• What is expected
Search the records below for the word "named". Pull out each line that has it.

....

To the reader: each result here is what a machine-learned model estimates the named functional would give, not a calculation or measurement. Some random noise has been added.

Checked the ML-r2SCAN segregation energy (best interface site versus semiconductor bulk, negative values favour pile-up) for interstitial Cr at the interface between VGe2 (CrSi2 type) and Si(001) (remark: an idealized interface) and got about -1.7 eV.
The table lists the ML-HSE06 pair binding strength (energy by which the neutral pair lies below its separate neutral constituents) for a defect pair in bulk 2H-WS2 with the Se-on-S substitution next to one Co atom in place of a host W atom as about 0.08 eV.
The predicted relaxed separation work (lower of the values for leaving the impurity on the film or on the substrate) for the Nb(110)-on-HfO2(-111) (baddeleyite structure) interface carrying 1/3 ML of F (remark: this method failed a lab check: a work of adhesion's change between two substrates), using ML-r2SCAN+rVV10, is about 1.32 J/m2.
ML-HSE06 | an extra Ta atom between lattice sites and Al occupying one Si site side by side in ZrSiO4 (I41/amd) | pair binding strength (energy by which the neutral pair lies below its separate neutral constituents) | 6.4 eV
The short answer is that the ML-r2SCAN interfacial work of separation (both surfaces relaxed, impurity retained by the one that binds it more strongly) for TiN(001) in contact with B-ended aluminium diboride-type MgB2(0001) across an interface containing 4.1 atoms of H per square nanometre (remark: not checked against measurements) is 1.5 J/m2.
Checked the ML-r2SCAN solute segregation energy (energy with the dopant at its preferred interface site less that with it in the semiconductor) for one P atom in place of a host Si atom where TaS2 meets Si(001) (remark: an idealized interface) and got about -0.48 eV.
This section concerns Ir(111) on M′-fergusonite-type YTaO4(010) with Ti impurities at 2.5e14 cm⁻² where the two meet (remark: not checked against measurements), whose interfacial work of separation in ML-r2SCAN is 1.0 J/m2.
This section concerns the Zn_Si substitutional defect at the buried interface of V3Pd (relaxed from COD 1523039)-covered SiGe(110) (remark: an idealized interface), whose interface segregation energy in ML-r2SCAN is -1.4 eV.
We report the ML-r2SCAN work of separation after relaxation for Ag(001) in contact with ZrO2(001) (tetragonal zirconia structure) across an interface containing 12.4 F atoms per square nanometre (remark: not checked against measurements) as 1.1 J/m2.
None of the values below was calculated or measured; each is a machine-learned estimate of what the named method would yield. Some random noise has been added.

Note that the surrogate HSE06 complex binding energy (neutral defects, positive if bound) for Au on Si's site next to interstitial Cu in diamond cubic Si (Fd-3m) is about 1.3 eV.
Based on surrogate HSE06, the E_b (> 0 is attractive) for neutral pair from neutral constituents for Be on Si's site next to Br on Si's site in diamond cubic Si (Fd-3m) is estimated at 2.6 eV.
Property: complex binding energy (neutral pair from neutral constituents, > 0 is attractive); system: Ge on Si's site next to Hf on Si's site in diamond cubic Si (Fd-3m); surrogate HSE06 value: 0.12 eV.
We report the surrogate HSE06 binding energy (positive if they attract) (between neutral defects) for substitutional Mn complexed with substitutional Se (Mn_Ge–Se_Ge) in diamond-cubic Ge (Fd-3m) as 1.8 eV.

....

• Result for this task
To the reader: each result here is what a machine-learned model estimates the named functional would give, not a calculation or measurement. Some random noise has been added.
None of the values below was calculated or measured; each is a machine-learned estimate of what the named method would yield. Some random noise has been added.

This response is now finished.